Task prompt - Print, exactly as they appear in the listing below, the lines from the line with "HSE06 hybrid DFT predicts that tetragonal" to the line with "DD-r2SCANH with spin-orbit coupling gives RbBaPO4", with both end lines kept.

**** Material shown

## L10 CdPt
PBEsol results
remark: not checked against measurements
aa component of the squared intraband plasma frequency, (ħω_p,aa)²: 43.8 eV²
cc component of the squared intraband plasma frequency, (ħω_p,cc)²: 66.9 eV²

********
**** Material shown

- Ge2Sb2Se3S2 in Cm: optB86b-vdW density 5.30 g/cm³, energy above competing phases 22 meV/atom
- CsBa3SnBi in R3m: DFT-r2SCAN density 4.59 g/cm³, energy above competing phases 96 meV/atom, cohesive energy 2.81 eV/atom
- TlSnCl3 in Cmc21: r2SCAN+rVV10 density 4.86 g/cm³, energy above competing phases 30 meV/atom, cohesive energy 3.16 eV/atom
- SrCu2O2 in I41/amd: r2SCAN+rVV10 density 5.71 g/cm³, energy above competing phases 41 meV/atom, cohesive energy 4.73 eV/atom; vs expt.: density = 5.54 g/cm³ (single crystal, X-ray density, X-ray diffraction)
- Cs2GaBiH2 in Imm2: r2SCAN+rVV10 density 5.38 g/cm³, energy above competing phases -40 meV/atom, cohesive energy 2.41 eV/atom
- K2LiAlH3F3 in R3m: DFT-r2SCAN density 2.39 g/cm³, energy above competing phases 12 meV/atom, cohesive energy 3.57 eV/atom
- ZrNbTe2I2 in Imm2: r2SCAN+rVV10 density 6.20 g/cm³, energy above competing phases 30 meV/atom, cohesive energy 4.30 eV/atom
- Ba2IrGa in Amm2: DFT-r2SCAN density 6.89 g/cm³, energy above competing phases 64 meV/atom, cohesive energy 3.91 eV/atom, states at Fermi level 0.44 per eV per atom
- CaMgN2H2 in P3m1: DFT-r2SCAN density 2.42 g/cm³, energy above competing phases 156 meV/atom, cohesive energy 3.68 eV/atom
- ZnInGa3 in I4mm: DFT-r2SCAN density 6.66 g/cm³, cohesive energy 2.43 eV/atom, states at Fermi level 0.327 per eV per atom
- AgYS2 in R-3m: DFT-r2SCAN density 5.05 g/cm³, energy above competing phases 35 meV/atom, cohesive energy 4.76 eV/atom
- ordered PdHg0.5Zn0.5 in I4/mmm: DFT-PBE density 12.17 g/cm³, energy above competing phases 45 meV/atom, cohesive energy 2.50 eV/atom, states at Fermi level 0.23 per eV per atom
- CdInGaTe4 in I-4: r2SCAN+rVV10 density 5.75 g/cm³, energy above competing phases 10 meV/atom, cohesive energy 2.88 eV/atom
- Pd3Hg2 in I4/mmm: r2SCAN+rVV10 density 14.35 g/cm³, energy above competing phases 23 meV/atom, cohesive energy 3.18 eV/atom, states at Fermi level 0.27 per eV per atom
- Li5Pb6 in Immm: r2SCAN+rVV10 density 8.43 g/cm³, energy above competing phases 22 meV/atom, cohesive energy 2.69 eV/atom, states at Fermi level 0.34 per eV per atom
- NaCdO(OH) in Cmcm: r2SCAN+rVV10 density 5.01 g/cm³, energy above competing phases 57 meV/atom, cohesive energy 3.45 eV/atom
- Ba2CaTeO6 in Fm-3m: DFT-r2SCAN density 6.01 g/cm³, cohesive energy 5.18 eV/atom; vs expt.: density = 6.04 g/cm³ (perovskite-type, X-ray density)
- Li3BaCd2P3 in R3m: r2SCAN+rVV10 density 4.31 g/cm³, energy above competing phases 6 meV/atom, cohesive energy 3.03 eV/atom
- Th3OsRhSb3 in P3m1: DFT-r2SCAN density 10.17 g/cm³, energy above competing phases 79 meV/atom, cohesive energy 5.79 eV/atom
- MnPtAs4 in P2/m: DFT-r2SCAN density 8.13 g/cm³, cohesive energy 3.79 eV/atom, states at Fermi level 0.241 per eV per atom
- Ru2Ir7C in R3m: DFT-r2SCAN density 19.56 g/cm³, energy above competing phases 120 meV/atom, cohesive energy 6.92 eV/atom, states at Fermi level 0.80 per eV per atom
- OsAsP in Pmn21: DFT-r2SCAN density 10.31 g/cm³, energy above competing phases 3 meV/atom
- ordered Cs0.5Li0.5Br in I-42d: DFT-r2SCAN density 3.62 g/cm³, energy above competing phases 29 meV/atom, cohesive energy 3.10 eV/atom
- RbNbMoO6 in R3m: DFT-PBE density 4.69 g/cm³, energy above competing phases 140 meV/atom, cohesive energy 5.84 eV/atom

********
**** Material shown

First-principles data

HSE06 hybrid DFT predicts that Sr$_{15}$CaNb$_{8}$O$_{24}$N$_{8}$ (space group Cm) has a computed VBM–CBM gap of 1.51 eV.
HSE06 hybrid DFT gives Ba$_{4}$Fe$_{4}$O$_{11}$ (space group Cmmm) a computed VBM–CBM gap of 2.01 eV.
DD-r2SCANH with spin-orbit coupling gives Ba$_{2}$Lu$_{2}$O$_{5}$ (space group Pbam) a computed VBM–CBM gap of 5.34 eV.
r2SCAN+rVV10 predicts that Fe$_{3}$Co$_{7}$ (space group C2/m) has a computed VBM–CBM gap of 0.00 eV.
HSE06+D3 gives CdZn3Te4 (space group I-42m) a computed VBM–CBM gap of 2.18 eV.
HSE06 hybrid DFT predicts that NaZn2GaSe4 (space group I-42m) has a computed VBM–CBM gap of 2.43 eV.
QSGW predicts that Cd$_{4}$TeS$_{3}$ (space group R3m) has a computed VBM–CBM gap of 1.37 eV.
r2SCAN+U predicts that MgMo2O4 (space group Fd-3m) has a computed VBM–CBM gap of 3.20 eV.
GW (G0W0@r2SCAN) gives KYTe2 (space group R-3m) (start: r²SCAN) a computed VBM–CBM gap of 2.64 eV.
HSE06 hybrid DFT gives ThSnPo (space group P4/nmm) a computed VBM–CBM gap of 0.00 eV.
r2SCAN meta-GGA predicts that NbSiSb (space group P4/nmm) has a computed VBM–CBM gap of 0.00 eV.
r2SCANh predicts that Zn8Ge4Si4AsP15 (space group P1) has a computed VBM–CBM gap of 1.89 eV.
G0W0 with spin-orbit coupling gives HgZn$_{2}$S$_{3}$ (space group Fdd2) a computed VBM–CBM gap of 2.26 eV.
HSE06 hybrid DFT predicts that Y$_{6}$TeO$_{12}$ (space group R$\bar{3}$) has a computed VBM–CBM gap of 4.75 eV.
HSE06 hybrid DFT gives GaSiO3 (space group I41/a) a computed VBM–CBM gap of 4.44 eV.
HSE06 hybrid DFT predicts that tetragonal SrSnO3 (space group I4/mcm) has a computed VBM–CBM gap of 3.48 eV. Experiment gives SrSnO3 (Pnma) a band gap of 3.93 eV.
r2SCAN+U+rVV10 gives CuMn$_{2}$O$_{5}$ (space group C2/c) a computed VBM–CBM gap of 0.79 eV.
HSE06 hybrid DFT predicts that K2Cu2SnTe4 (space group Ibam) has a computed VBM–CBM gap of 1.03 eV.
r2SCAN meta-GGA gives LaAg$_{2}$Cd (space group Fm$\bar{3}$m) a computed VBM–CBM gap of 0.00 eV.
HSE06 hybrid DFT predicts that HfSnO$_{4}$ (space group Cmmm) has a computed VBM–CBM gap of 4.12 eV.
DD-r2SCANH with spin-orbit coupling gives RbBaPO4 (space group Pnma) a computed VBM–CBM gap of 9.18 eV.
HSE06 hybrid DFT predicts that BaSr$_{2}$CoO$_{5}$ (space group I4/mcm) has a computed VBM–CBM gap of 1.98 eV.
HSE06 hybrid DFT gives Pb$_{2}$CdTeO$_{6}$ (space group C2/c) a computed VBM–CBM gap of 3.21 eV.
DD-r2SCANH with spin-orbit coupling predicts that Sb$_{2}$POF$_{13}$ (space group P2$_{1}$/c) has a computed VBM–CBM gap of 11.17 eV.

********

Exercise output -
HSE06 hybrid DFT predicts that tetragonal SrSnO3 (space group I4/mcm) has a computed VBM–CBM gap of 3.48 eV. Experiment gives SrSnO3 (Pnma) a band gap of 3.93 eV.
r2SCAN+U+rVV10 gives CuMn$_{2}$O$_{5}$ (space group C2/c) a computed VBM–CBM gap of 0.79 eV.
HSE06 hybrid DFT predicts that K2Cu2SnTe4 (space group Ibam) has a computed VBM–CBM gap of 1.03 eV.
r2SCAN meta-GGA gives LaAg$_{2}$Cd (space group Fm$\bar{3}$m) a computed VBM–CBM gap of 0.00 eV.
HSE06 hybrid DFT predicts that HfSnO$_{4}$ (space group Cmmm) has a computed VBM–CBM gap of 4.12 eV.
DD-r2SCANH with spin-orbit coupling gives RbBaPO4 (space group Pnma) a computed VBM–CBM gap of 9.18 eV.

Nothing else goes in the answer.